Restate word for word the lines of the entries below, starting with the line that holds "rubidium lanthanum titanium" and ending with the line that holds "manganese tantalum oxide", and no others.

*** PROVIDED MATERIAL Section Begins ***

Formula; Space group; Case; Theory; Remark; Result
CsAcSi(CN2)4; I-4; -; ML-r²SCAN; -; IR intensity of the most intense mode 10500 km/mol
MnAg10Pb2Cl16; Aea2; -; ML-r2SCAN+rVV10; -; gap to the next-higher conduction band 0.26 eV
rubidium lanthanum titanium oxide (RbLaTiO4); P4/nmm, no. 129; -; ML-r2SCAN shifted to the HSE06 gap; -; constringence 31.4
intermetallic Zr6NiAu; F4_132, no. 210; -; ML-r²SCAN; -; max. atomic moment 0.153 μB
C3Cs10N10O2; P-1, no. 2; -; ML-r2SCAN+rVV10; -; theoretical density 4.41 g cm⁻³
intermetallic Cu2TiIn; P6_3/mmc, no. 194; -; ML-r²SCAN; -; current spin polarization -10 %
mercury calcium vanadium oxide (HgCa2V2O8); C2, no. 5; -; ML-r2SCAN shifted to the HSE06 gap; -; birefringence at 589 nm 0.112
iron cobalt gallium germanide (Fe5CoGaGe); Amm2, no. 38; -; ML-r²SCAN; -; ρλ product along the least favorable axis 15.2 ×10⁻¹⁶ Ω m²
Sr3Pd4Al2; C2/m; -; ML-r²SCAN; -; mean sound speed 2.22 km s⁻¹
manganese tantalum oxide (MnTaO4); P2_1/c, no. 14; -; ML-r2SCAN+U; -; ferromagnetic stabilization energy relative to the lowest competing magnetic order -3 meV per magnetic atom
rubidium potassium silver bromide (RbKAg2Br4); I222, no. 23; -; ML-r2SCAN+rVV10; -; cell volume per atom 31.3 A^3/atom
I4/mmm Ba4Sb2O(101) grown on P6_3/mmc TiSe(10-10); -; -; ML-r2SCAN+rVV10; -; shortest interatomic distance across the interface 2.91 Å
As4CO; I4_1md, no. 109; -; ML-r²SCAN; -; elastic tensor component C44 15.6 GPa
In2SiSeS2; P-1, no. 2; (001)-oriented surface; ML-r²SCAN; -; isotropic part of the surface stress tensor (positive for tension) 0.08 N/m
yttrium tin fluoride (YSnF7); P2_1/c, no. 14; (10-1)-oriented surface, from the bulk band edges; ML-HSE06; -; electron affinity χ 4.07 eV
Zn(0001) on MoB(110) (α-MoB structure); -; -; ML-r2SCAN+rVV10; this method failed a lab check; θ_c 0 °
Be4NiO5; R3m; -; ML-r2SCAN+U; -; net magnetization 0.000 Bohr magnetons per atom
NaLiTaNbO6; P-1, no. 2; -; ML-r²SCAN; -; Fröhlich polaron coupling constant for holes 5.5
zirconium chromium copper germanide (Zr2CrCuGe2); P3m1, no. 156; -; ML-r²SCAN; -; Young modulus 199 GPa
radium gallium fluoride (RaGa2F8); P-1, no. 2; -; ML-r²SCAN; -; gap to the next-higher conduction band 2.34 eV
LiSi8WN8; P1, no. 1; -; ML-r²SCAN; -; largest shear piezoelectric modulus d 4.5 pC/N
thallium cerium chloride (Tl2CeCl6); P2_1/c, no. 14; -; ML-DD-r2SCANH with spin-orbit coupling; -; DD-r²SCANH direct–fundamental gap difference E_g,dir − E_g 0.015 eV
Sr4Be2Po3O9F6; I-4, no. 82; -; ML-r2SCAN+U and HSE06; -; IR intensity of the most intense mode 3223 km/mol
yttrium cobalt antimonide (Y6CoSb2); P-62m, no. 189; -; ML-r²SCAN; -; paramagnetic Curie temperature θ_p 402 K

*** PROVIDED MATERIAL Section Ends ***

▸ **OUTPUT OF THE TASK**
rubidium lanthanum titanium oxide (RbLaTiO4); P4/nmm, no. 129; -; ML-r2SCAN shifted to the HSE06 gap; -; constringence 31.4
intermetallic Zr6NiAu; F4_132, no. 210; -; ML-r²SCAN; -; max. atomic moment 0.153 μB
C3Cs10N10O2; P-1, no. 2; -; ML-r2SCAN+rVV10; -; theoretical density 4.41 g cm⁻³
intermetallic Cu2TiIn; P6_3/mmc, no. 194; -; ML-r²SCAN; -; current spin polarization -10 %
mercury calcium vanadium oxide (HgCa2V2O8); C2, no. 5; -; ML-r2SCAN shifted to the HSE06 gap; -; birefringence at 589 nm 0.112
iron cobalt gallium germanide (Fe5CoGaGe); Amm2, no. 38; -; ML-r²SCAN; -; ρλ product along the least favorable axis 15.2 ×10⁻¹⁶ Ω m²
Sr3Pd4Al2; C2/m; -; ML-r²SCAN; -; mean sound speed 2.22 km s⁻¹
manganese tantalum oxide (MnTaO4); P2_1/c, no. 14; -; ML-r2SCAN+U; -; ferromagnetic stabilization energy relative to the lowest competing magnetic order -3 meV per magnetic atom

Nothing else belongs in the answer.